> WHAT YOU HAVE TO DO: Nothing but the lines from the one containing "According to PBE, YInGeSiO7" through the final line of the data should be repeated, and each must be exact.

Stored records
•••••

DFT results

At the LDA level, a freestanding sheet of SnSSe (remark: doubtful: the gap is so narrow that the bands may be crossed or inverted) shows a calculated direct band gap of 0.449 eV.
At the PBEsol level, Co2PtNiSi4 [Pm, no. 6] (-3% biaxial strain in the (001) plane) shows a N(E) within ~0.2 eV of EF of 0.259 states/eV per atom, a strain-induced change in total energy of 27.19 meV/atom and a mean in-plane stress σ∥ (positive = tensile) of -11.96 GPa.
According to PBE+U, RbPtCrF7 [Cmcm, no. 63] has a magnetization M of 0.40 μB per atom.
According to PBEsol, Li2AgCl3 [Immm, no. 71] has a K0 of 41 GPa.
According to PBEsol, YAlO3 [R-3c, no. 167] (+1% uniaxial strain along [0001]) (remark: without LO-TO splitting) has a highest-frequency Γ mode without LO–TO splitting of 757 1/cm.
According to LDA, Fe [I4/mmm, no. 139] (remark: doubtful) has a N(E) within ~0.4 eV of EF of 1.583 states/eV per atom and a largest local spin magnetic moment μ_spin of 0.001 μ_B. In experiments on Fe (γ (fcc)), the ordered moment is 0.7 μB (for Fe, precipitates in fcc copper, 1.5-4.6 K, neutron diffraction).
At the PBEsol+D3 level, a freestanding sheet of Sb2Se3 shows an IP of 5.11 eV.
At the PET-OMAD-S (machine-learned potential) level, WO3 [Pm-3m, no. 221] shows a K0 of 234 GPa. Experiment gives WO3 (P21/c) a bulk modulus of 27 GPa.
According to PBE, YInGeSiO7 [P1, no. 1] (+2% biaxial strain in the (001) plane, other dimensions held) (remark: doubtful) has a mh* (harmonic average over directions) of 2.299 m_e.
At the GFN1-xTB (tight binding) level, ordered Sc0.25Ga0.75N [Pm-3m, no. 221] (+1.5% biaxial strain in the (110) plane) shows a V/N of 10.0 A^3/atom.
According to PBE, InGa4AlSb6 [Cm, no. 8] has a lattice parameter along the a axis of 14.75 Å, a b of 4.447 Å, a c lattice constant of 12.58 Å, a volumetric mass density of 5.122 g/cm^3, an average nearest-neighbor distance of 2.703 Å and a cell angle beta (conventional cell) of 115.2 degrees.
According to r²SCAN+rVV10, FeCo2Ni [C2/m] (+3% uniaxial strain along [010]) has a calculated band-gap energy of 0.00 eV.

•••••

> TASK RESULT:
According to PBE, YInGeSiO7 [P1, no. 1] (+2% biaxial strain in the (001) plane, other dimensions held) (remark: doubtful) has a mh* (harmonic average over directions) of 2.299 m_e.
At the GFN1-xTB (tight binding) level, ordered Sc0.25Ga0.75N [Pm-3m, no. 221] (+1.5% biaxial strain in the (110) plane) shows a V/N of 10.0 A^3/atom.
According to PBE, InGa4AlSb6 [Cm, no. 8] has a lattice parameter along the a axis of 14.75 Å, a b of 4.447 Å, a c lattice constant of 12.58 Å, a volumetric mass density of 5.122 g/cm^3, an average nearest-neighbor distance of 2.703 Å and a cell angle beta (conventional cell) of 115.2 degrees.
According to r²SCAN+rVV10, FeCo2Ni [C2/m] (+3% uniaxial strain along [010]) has a calculated band-gap energy of 0.00 eV.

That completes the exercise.